Task to complete >> Output range, inclusive: from the line containing "When Zn3Sn [No." to the line containing "When Sr2Pt7Al12 [No.". Restate those lines from the data below word for word and only those.

Dataset records >>
=== Begin Enclosure ===

We ran DFT (r2SCAN) on Y2NiCu3Al4 [No. 115] and found that its width of the hyperbolic region is 0.00 eV and its average imaginary part of the interband relative permittivity (800–2500 nm) is 31.
We ran DFT (r2SCAN) on PdIn3Sn [No. 12] and found that its width of the hyperbolic region is 0.00 eV and its average imaginary part of the interband relative permittivity (800–2500 nm) is 61.
We ran DFT (r2SCAN) on Ca2Zn5Ga3 [No. 72] and found that its width of the hyperbolic region is 0.00 eV and its average imaginary part of the interband relative permittivity (800–2500 nm) is 25.
When Mg3RuRh2In3 [No. 189] is calculated with DFT (r2SCAN), the width of the hyperbolic region is 0.00 eV and the average imaginary part of the interband relative permittivity (800–2500 nm) is 40.
When Sc2GeTe [No. 160] is calculated with DFT (r2SCAN), the width of the hyperbolic region is 0.00 eV and the average imaginary part of the interband relative permittivity (800–2500 nm) is 13.
When SrAuZn2Sn [Imm2] is calculated with DFT (r2SCAN), the width of the hyperbolic region is 0.00 eV and the average imaginary part of the interband relative permittivity (800–2500 nm) is 24.
When Cu4AuZn5 [No. 123] is calculated with DFT (r2SCAN), the width of the hyperbolic region is 0.00 eV and the average imaginary part of the interband relative permittivity (800–2500 nm) is 16.
When Sr2AuIn3 [No. 69] is calculated with DFT (r2SCAN), the width of the hyperbolic region is 0.00 eV and the average imaginary part of the interband relative permittivity (800–2500 nm) is 23.
When Ca2Ag3Ge [Fmmm] is calculated with DFT (r2SCAN), the width of the hyperbolic region is 0.00 eV and the average imaginary part of the interband relative permittivity (800–2500 nm) is 35.
We ran DFT (r2SCAN) on MgIn5Sn [P4/mmm] and found that its width of the hyperbolic region is 0.00 eV and its average imaginary part of the interband relative permittivity (800–2500 nm) is 71.
We ran DFT (r2SCAN) on CaLaY2In4 [No. 166] and found that its width of the hyperbolic region is 0.00 eV and its average imaginary part of the interband relative permittivity (800–2500 nm) is 28.
When Ni2CuZn [No. 8] is calculated with DFT (r2SCAN), the width of the hyperbolic region is 0.00 eV and the average imaginary part of the interband relative permittivity (800–2500 nm) is 35.
When Sr2CoO4 [I4/mmm] is calculated with r2SCAN+U, the width of the hyperbolic region is 0.75 eV and the average imaginary part of the interband relative permittivity (800–2500 nm) is 1.4.
When Mg5Zn2Ga5 [C2/m] is calculated with DFT (r2SCAN), the width of the hyperbolic region is 0.00 eV and the average imaginary part of the interband relative permittivity (800–2500 nm) is 59.
When Ni8Ge2Si [No. 12] is calculated with DFT (r2SCAN), the width of the hyperbolic region is 0.00 eV and the average imaginary part of the interband relative permittivity (800–2500 nm) is 39.
When Zn3Sn [No. 2] is calculated with DFT (r2SCAN), the width of the hyperbolic region is 0.00 eV and the average imaginary part of the interband relative permittivity (800–2500 nm) is 76.
When GeTe3 [No. 25] is calculated with r2SCAN+rVV10, the width of the hyperbolic region is 0.00 eV and the average imaginary part of the interband relative permittivity (800–2500 nm) is 20.
When Hf2TiPt [P4/mmm] is calculated with DFT (r2SCAN), the width of the hyperbolic region is 0.00 eV and the average imaginary part of the interband relative permittivity (800–2500 nm) is 41.
When SnTe2 [No. 166] is calculated with r2SCAN+rVV10, the width of the hyperbolic region is 0.00 eV and the average imaginary part of the interband relative permittivity (800–2500 nm) is 32.
When Sr2Pt7Al12 [No. 174] is calculated with DFT (r2SCAN), the width of the hyperbolic region is 0.00 eV and the average imaginary part of the interband relative permittivity (800–2500 nm) is 40.
When ScMg2Au4Zn [No. 166] is calculated with DFT (r2SCAN), the width of the hyperbolic region is 0.00 eV and the average imaginary part of the interband relative permittivity (800–2500 nm) is 49.
We ran DFT (r2SCAN) on BaAu2GaSn [No. 129] and found that its width of the hyperbolic region is 0.00 eV and its average imaginary part of the interband relative permittivity (800–2500 nm) is 36.
When Ni6AlGe [P4/mmm] is calculated with DFT (r2SCAN), the width of the hyperbolic region is 0.00 eV and the average imaginary part of the interband relative permittivity (800–2500 nm) is 61.
We ran DFT (r2SCAN) on Fe2Co [No. 63] and found that its width of the hyperbolic region is 0.00 eV and its average imaginary part of the interband relative permittivity (800–2500 nm) is 22.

Formula & Symmetry & Method & Result \\
\hline
monoclinic LaWO$_{4}$F & #12 & DFT-r2SCAN & number of electrons in occupied 5d states per La atom 1.0; centroid of the occupied La 5d PDOS (E$_{VBM}$ = 0) -2.55 eV; number of electrons in occupied 4f states per La atom 0.2; centroid of the occupied La 4f PDOS (E$_{VBM}$ = 0) -1.62 eV; number of electrons in occupied 5d states per W atom 3.1; centroid of the occupied W 5d PDOS (E$_{VBM}$ = 0) -3.28 eV \\
MgCo5MnO12 & P1 & r2SCAN+U+rVV10 shifted to the HSE06 gap & refractive index n (λ → ∞) 2.58; electronic dielectric constant 6.66; index of refraction n for 589 nm light 2.85; long-wavelength birefringence 0.513; double refraction for 589 nm light 0.660; threshold energy for direct absorption of 1 per micrometer 2.63 eV \\
cubic K$_{2}$NaYF$_{6}$ & #225 & DFT-r2SCAN & electron effective mass for density of states calculations 0.56 m0; 300 K effective density of conduction-band states N$_{C}$ 1.1e+19 cm^-3; energy difference between the first and second conduction bands 1.86 eV; hole mass 5.5 m0; hole DOS effective mass 19 m0; 300 K effective density of valence-band states N$_{V}$ 2.1e+21 cm^-3 \\
monoclinic MnSO$_{3}$ & #14 & r2SCAN+U & mean Bader charge on manganese atoms 1.61 e; mean Bader charge on sulfur atoms 2.59 e; mean Bader charge on oxygen atoms -1.40 e \\
rhombohedral Sr$_{6}$Bi$_{2}$Al$_{12}$O$_{27}$ & #146 & DFT-r2SCAN & linear pressure coefficient of E$_{g}$ 20.3 meV/GPa; calculated volumetric deformation potential of the energy gap -1.82 eV; calculated volume deformation potential of the minimum direct band gap -1.75 eV; bulk modulus under hydrostatic loading 89.8 GPa \\
orthorhombic TiMnCoGa & #47 & DFT-r2SCAN & EFG tensor eigenvalue V$_{zz}$ for Ga 5.83 ×10²¹ V/m²; EFG asymmetry parameter η at the Ga site 0.40; size of the Ga NMR quadrupolar coupling C$_{Q}$ 24.1 MHz; frequency of the uppermost Ga NQR line 12.4 MHz \\
orthorhombic BaPd & #63 & DFT-r2SCAN & volume per atom 30.6 Å3/atom \\
triclinic HgC$_{2}$NH$_{2}$I$_{2}$ & #2 & r2SCAN+rVV10 & electron effective mass for density of states calculations 5.4 m0; 300 K effective density of conduction-band states N$_{C}$ 3.1e+20 cm^-3; energy difference between the first and second conduction bands 0.23 eV; hole mass 2.1 m0; hole DOS effective mass 2.5 m0; 300 K effective density of valence-band states N$_{V}$ 1e+20 cm^-3 \\
orthorhombic Nb$_{5}$NiRu$_{6}$ & #71 & DFT-r2SCAN & Nb 4d contribution to N(E$_{F}$) in states per eV per Nb atom 0.69; Ni 3d contribution to N(E$_{F}$) in states per eV per Ni atom 0.60; Ru 4d contribution to N(E$_{F}$) in states per eV per Ru atom 0.55 \\
triclinic C$_{32}$H$_{32}$N$_{2}$O$_{4}$S$_{4}$ & #2 & r2SCAN+rVV10 & hole effective mass at 7° from the b axis 15 m0; hole effective mass at 10° from the normal to the bc plane 28 m0 \\
orthorhombic Y$_{3}$Ru & #63 & DFT-r2SCAN & real permittivity ε′ at 633 nm 0.39; imaginary relative permittivity (2nk) at 633 nm 20 \\
triclinic BaCuZn$_{2}$F$_{8}$ & #2 & DFT-HSE06 & largest unsigned sphere-projected magnetic moment among copper sites 0.83 μ_B \\
Y4IrSi3 & Pmm2 & DFT-r2SCAN & elastic tensor component C$_{11}$ 148 GPa; elastic tensor component C$_{12}$ 77.7 GPa; elastic tensor component C$_{13}$ 66.5 GPa; elastic tensor component C$_{22}$ 145 GPa; elastic tensor component C$_{23}$ 57.8 GPa; elastic tensor component C$_{33}$ 160 GPa \\
rhombohedral LaCuF$_{6}$ & #166 & r2SCAN shifted to the HSE06 gap & refractive index n (λ → ∞) 1.76; electronic dielectric constant 3.09; index of refraction n for 589 nm light 1.81; long-wavelength birefringence 0.109; double refraction for 589 nm light 0.132; Abbe value 17 \\
cubic EuNiH$_{3}$ & #221 & DFT-r2SCAN & interband imaginary permittivity ε″ at 3 eV 6.2; interband imaginary permittivity ε″ at 5 eV 3.0 \\
Ca2RuPtN & P4/mmm & DFT-r2SCAN & lightness in the CIE L*a*b* color space 83; a* 6; colour coordinate b* 14; colour coordinate C* (CIELAB) 16 \\
trigonal AcGeIrO$_{6}$ & #163 & DFT-r2SCAN & first-neighbor distance r(Ge–O) 1.90 angstrom; first-neighbor distance r(Ir–O) 1.96 angstrom; first-neighbor distance r(Ac–O) 2.53 angstrom \\
Ag2PbZrCl8 & P-1 & r2SCAN+rVV10 & electron effective mass for density of states calculations 6.1 m0; 300 K effective density of conduction-band states N$_{C}$ 3.8e+20 cm^-3; energy difference between the first and second conduction bands 0.04 eV; hole mass 2.1 m0; hole DOS effective mass 4.9 m0; 300 K effective density of valence-band states N$_{V}$ 2.7e+20 cm^-3 \\
Sr2PdNpO6 & C2/m & DFT-r2SCAN & hull distance 57 meV atom⁻¹; E$_{coh}$ per atom 5.61 eV/atom; theoretical density 6.81 g/cm³; formation energy E$_{f}$ calculated with spin–orbit coupling (SOC) -2.728 eV/atom \\
TlAgPuBr6 & P-31c & r2SCAN+rVV10 & magnitude of the spin contribution to the plutonium magnetic moment in the presence of SOC 3.85 μ_B; net spin magnetic moment including spin–orbit interaction 3.86 μB per formula unit \\
orthorhombic NiMn$_{2}$Se$_{5}$ & #63 & r2SCAN+rVV10 & mean Bader charge on nickel atoms 0.38 e; mean Bader charge on manganese atoms 1.11 e; mean Bader charge on selenium atoms -0.52 e \\
monoclinic V$_{8}$WMo$_{4}$ & #8 & DFT-r2SCAN & nearest-neighbour spacing d(V–V) 2.46 angstrom; first-neighbor distance r(V–Mo) 2.53 angstrom; first-neighbor distance r(V–W) 2.61 angstrom \\
hexagonal Gd$_{3}$Mn$_{2}$C$_{6}$ & #176 & DFT-r2SCAN & volume per atom 13.2 Å3/atom \\
K4Nb2OS10 & Pca21 & r2SCAN+rVV10 & mean Bader charge on potassium atoms 0.85 e; mean Bader charge on niobium atoms 2.08 e; mean Bader charge on oxygen atoms -1.08 e; mean Bader charge on sulfur atoms -0.65 e \\
monoclinic BSeF & #6 & DFT-HSE06 & calculated direct gap E$_{g}$^dir 4.43 eV; calculated E$_{gap}$ with SO coupling 4.36 eV \\
trigonal CdZnSeS & #156 & r2SCAN shifted to the HSE06 gap & n$_{o}$(589 nm) 2.55; RI at 589 nm (along c) 2.56 \\
monoclinic TlAlBr$_{4}$ & #13 & r2SCAN+rVV10 & number of electrons in occupied 6s states per Tl atom 2.0; centroid of the occupied Tl 6s PDOS (E$_{VBM}$ = 0) -2.98 eV; number of electrons in occupied 6p states per Tl atom 0.7; number of electrons in occupied 3p states per Al atom 1.6; number of electrons in occupied 4p states per Br atom 5.4; centroid of the occupied Br 4p PDOS (E$_{VBM}$ = 0) -1.49 eV \\
orthorhombic Ba$_{2}$CoF$_{6}$ & #64 & r2SCAN+U & hole eff. mass (c direction) 38 m0 \\
rhombohedral Ba$_{2}$Pd$_{6}$GaB & #166 & DFT-r2SCAN & elastic tensor component C$_{11}$ 129 GPa; elastic tensor component C$_{12}$ 70.9 GPa; elastic tensor component C$_{13}$ 77.6 GPa; elastic tensor component C$_{33}$ 133 GPa; elastic tensor component C$_{44}$ 27.0 GPa; elastic tensor component C$_{14}$ -9.6 GPa \\
Na$_{4}$NiO$_{6}$Ru & No. 5 & r2SCAN+U & volume per atom 10.8 Å3/atom \\
monoclinic Y$_{3}$Co$_{2}$Ge$_{4}$ & #12 & DFT-r2SCAN & E$_{form}$ -0.66 eV/atom \\
MgTiN2 & R-3m & DFT-r2SCAN & electron effective mass for density of states calculations 1.3 m0; 300 K effective density of conduction-band states N$_{C}$ 3.7e+19 cm^-3; energy difference between the first and second conduction bands 2.33 eV; hole mass 0.49 m0; hole DOS effective mass 1.0 m0; 300 K effective density of valence-band states N$_{V}$ 2.5e+19 cm^-3 \\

=== End Enclosure ===

Solution to the exercise >>
When Zn3Sn [No. 2] is calculated with DFT (r2SCAN), the width of the hyperbolic region is 0.00 eV and the average imaginary part of the interband relative permittivity (800–2500 nm) is 76.
When GeTe3 [No. 25] is calculated with r2SCAN+rVV10, the width of the hyperbolic region is 0.00 eV and the average imaginary part of the interband relative permittivity (800–2500 nm) is 20.
When Hf2TiPt [P4/mmm] is calculated with DFT (r2SCAN), the width of the hyperbolic region is 0.00 eV and the average imaginary part of the interband relative permittivity (800–2500 nm) is 41.
When SnTe2 [No. 166] is calculated with r2SCAN+rVV10, the width of the hyperbolic region is 0.00 eV and the average imaginary part of the interband relative permittivity (800–2500 nm) is 32.
When Sr2Pt7Al12 [No. 174] is calculated with DFT (r2SCAN), the width of the hyperbolic region is 0.00 eV and the average imaginary part of the interband relative permittivity (800–2500 nm) is 40.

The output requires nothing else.